Where the records below reach the line containing "Simulation summary", start transcribing, and end with the line containing "Computed values", exactly and with nothing else added.

◆ Records from a data collection
::::

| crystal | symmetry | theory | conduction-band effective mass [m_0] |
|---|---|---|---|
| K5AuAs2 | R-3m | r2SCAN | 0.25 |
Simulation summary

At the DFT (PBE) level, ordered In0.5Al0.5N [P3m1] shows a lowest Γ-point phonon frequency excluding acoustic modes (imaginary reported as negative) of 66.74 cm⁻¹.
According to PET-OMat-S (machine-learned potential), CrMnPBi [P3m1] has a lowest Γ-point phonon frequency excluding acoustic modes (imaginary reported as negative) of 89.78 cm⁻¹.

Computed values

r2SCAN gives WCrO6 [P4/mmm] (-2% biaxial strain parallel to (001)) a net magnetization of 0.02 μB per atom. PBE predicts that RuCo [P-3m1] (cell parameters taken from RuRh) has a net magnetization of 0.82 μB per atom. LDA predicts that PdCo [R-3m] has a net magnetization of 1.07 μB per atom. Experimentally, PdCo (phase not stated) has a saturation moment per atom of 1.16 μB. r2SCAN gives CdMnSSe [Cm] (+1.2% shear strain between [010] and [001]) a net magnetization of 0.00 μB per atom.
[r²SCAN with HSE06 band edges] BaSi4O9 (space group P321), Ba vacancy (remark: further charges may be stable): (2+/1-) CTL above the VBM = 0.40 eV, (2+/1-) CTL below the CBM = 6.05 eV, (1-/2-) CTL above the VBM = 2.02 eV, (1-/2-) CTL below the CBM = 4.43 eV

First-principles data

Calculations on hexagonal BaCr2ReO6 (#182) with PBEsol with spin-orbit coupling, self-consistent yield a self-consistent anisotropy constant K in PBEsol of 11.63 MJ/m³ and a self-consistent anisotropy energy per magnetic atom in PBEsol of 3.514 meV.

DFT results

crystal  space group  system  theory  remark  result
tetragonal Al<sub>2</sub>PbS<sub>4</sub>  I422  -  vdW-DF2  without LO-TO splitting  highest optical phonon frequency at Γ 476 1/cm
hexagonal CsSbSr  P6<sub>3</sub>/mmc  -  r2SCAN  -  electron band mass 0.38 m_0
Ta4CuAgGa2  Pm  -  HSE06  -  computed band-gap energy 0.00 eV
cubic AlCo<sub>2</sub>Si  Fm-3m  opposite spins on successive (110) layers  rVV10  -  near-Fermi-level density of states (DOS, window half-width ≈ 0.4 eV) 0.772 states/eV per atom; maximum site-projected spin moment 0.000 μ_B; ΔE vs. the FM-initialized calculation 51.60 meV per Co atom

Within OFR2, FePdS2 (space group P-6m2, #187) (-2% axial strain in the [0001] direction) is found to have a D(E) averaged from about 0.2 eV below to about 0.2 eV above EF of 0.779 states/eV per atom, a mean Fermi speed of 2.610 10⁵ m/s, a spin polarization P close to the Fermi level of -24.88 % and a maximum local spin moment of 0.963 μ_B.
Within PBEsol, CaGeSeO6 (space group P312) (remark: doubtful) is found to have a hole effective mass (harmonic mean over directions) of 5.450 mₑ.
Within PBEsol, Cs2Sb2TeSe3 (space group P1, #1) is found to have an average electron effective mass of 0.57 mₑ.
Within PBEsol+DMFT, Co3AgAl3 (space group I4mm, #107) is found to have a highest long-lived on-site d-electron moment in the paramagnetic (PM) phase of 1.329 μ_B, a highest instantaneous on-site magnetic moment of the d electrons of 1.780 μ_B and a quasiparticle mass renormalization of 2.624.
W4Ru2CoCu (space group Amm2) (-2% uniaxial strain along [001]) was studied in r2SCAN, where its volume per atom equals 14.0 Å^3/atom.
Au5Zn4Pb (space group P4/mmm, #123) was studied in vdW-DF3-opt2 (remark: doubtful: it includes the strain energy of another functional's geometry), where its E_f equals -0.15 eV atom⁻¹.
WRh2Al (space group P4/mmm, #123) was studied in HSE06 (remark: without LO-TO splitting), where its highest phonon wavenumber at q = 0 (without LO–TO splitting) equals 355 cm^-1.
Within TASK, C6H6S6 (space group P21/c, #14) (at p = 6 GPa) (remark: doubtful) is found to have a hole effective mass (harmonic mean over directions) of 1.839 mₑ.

::::

◆ Your response
Simulation summary

At the DFT (PBE) level, ordered In0.5Al0.5N [P3m1] shows a lowest Γ-point phonon frequency excluding acoustic modes (imaginary reported as negative) of 66.74 cm⁻¹.
According to PET-OMat-S (machine-learned potential), CrMnPBi [P3m1] has a lowest Γ-point phonon frequency excluding acoustic modes (imaginary reported as negative) of 89.78 cm⁻¹.

Computed values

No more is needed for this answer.